__What is being asked__: Would you retype each record exactly as given?

[Records from a data source]
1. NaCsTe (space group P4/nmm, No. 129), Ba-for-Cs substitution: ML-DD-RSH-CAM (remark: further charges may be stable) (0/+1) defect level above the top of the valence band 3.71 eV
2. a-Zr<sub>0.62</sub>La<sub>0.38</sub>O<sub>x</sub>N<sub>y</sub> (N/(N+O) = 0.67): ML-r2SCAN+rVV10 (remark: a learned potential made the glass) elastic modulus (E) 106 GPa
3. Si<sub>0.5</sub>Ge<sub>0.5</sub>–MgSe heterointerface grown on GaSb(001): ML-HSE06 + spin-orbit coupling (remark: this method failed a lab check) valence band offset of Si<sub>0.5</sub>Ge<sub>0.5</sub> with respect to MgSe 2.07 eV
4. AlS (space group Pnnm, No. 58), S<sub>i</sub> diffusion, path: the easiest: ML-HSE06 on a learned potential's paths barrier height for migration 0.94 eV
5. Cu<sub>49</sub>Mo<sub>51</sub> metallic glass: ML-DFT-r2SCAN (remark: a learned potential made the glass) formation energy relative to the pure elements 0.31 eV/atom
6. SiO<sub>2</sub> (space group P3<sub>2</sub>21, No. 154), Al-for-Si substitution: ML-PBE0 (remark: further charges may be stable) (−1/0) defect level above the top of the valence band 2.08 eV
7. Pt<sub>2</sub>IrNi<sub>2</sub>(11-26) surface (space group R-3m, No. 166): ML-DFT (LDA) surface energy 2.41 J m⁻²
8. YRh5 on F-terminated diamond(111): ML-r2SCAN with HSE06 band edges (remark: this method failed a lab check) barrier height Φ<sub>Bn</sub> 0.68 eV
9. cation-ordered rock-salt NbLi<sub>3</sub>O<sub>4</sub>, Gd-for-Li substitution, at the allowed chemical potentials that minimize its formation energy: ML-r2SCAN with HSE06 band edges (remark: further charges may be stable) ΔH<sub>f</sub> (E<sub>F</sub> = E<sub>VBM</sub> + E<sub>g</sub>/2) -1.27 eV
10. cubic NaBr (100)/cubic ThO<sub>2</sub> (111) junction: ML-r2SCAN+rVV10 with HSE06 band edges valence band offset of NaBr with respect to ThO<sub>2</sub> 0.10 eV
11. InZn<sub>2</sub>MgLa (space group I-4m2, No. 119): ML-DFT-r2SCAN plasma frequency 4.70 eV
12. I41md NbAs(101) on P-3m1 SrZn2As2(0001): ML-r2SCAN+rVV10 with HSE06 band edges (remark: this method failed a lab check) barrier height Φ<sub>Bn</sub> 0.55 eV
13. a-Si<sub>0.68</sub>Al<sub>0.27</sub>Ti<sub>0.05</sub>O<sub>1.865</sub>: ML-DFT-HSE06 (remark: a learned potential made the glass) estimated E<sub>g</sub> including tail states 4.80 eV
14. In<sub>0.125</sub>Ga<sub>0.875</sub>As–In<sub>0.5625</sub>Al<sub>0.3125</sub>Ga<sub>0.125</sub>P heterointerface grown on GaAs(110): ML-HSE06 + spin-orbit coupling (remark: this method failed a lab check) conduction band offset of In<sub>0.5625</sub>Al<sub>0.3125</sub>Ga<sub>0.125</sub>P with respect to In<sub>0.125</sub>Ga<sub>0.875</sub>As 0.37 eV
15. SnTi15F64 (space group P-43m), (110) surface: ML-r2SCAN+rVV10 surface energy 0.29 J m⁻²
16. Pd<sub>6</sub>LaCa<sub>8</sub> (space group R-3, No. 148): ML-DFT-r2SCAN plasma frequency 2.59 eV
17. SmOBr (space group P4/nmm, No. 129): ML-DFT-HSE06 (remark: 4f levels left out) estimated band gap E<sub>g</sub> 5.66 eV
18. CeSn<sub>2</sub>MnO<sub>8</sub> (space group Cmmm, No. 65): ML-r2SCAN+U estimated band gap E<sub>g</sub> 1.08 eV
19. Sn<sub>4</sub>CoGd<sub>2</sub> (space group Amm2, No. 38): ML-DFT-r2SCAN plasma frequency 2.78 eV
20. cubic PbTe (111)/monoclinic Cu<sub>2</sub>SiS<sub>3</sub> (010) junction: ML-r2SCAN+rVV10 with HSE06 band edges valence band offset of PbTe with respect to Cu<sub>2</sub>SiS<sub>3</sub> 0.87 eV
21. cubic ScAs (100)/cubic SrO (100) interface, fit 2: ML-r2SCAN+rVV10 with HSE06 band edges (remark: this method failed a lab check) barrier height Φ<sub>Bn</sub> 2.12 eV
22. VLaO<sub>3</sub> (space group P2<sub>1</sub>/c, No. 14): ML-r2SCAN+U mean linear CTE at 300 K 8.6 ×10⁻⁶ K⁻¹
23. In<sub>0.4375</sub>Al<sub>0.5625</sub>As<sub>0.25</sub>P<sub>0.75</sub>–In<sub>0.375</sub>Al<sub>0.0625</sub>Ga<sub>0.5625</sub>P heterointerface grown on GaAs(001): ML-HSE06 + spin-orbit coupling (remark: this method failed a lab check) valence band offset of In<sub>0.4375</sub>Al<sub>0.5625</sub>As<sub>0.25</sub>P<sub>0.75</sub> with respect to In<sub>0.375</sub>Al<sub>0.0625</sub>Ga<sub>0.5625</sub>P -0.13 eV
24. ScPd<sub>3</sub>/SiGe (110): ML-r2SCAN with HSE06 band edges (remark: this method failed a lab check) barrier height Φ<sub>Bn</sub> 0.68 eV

__Output below__:
1. NaCsTe (space group P4/nmm, No. 129), Ba-for-Cs substitution: ML-DD-RSH-CAM (remark: further charges may be stable) (0/+1) defect level above the top of the valence band 3.71 eV
2. a-Zr<sub>0.62</sub>La<sub>0.38</sub>O<sub>x</sub>N<sub>y</sub> (N/(N+O) = 0.67): ML-r2SCAN+rVV10 (remark: a learned potential made the glass) elastic modulus (E) 106 GPa
3. Si<sub>0.5</sub>Ge<sub>0.5</sub>–MgSe heterointerface grown on GaSb(001): ML-HSE06 + spin-orbit coupling (remark: this method failed a lab check) valence band offset of Si<sub>0.5</sub>Ge<sub>0.5</sub> with respect to MgSe 2.07 eV
4. AlS (space group Pnnm, No. 58), S<sub>i</sub> diffusion, path: the easiest: ML-HSE06 on a learned potential's paths barrier height for migration 0.94 eV
5. Cu<sub>49</sub>Mo<sub>51</sub> metallic glass: ML-DFT-r2SCAN (remark: a learned potential made the glass) formation energy relative to the pure elements 0.31 eV/atom
6. SiO<sub>2</sub> (space group P3<sub>2</sub>21, No. 154), Al-for-Si substitution: ML-PBE0 (remark: further charges may be stable) (−1/0) defect level above the top of the valence band 2.08 eV
7. Pt<sub>2</sub>IrNi<sub>2</sub>(11-26) surface (space group R-3m, No. 166): ML-DFT (LDA) surface energy 2.41 J m⁻²
8. YRh5 on F-terminated diamond(111): ML-r2SCAN with HSE06 band edges (remark: this method failed a lab check) barrier height Φ<sub>Bn</sub> 0.68 eV
9. cation-ordered rock-salt NbLi<sub>3</sub>O<sub>4</sub>, Gd-for-Li substitution, at the allowed chemical potentials that minimize its formation energy: ML-r2SCAN with HSE06 band edges (remark: further charges may be stable) ΔH<sub>f</sub> (E<sub>F</sub> = E<sub>VBM</sub> + E<sub>g</sub>/2) -1.27 eV
10. cubic NaBr (100)/cubic ThO<sub>2</sub> (111) junction: ML-r2SCAN+rVV10 with HSE06 band edges valence band offset of NaBr with respect to ThO<sub>2</sub> 0.10 eV
11. InZn<sub>2</sub>MgLa (space group I-4m2, No. 119): ML-DFT-r2SCAN plasma frequency 4.70 eV
12. I41md NbAs(101) on P-3m1 SrZn2As2(0001): ML-r2SCAN+rVV10 with HSE06 band edges (remark: this method failed a lab check) barrier height Φ<sub>Bn</sub> 0.55 eV
13. a-Si<sub>0.68</sub>Al<sub>0.27</sub>Ti<sub>0.05</sub>O<sub>1.865</sub>: ML-DFT-HSE06 (remark: a learned potential made the glass) estimated E<sub>g</sub> including tail states 4.80 eV
14. In<sub>0.125</sub>Ga<sub>0.875</sub>As–In<sub>0.5625</sub>Al<sub>0.3125</sub>Ga<sub>0.125</sub>P heterointerface grown on GaAs(110): ML-HSE06 + spin-orbit coupling (remark: this method failed a lab check) conduction band offset of In<sub>0.5625</sub>Al<sub>0.3125</sub>Ga<sub>0.125</sub>P with respect to In<sub>0.125</sub>Ga<sub>0.875</sub>As 0.37 eV
15. SnTi15F64 (space group P-43m), (110) surface: ML-r2SCAN+rVV10 surface energy 0.29 J m⁻²
16. Pd<sub>6</sub>LaCa<sub>8</sub> (space group R-3, No. 148): ML-DFT-r2SCAN plasma frequency 2.59 eV
17. SmOBr (space group P4/nmm, No. 129): ML-DFT-HSE06 (remark: 4f levels left out) estimated band gap E<sub>g</sub> 5.66 eV
18. CeSn<sub>2</sub>MnO<sub>8</sub> (space group Cmmm, No. 65): ML-r2SCAN+U estimated band gap E<sub>g</sub> 1.08 eV
19. Sn<sub>4</sub>CoGd<sub>2</sub> (space group Amm2, No. 38): ML-DFT-r2SCAN plasma frequency 2.78 eV
20. cubic PbTe (111)/monoclinic Cu<sub>2</sub>SiS<sub>3</sub> (010) junction: ML-r2SCAN+rVV10 with HSE06 band edges valence band offset of PbTe with respect to Cu<sub>2</sub>SiS<sub>3</sub> 0.87 eV
21. cubic ScAs (100)/cubic SrO (100) interface, fit 2: ML-r2SCAN+rVV10 with HSE06 band edges (remark: this method failed a lab check) barrier height Φ<sub>Bn</sub> 2.12 eV
22. VLaO<sub>3</sub> (space group P2<sub>1</sub>/c, No. 14): ML-r2SCAN+U mean linear CTE at 300 K 8.6 ×10⁻⁶ K⁻¹
23. In<sub>0.4375</sub>Al<sub>0.5625</sub>As<sub>0.25</sub>P<sub>0.75</sub>–In<sub>0.375</sub>Al<sub>0.0625</sub>Ga<sub>0.5625</sub>P heterointerface grown on GaAs(001): ML-HSE06 + spin-orbit coupling (remark: this method failed a lab check) valence band offset of In<sub>0.4375</sub>Al<sub>0.5625</sub>As<sub>0.25</sub>P<sub>0.75</sub> with respect to In<sub>0.375</sub>Al<sub>0.0625</sub>Ga<sub>0.5625</sub>P -0.13 eV
24. ScPd<sub>3</sub>/SiGe (110): ML-r2SCAN with HSE06 band edges (remark: this method failed a lab check) barrier height Φ<sub>Bn</sub> 0.68 eV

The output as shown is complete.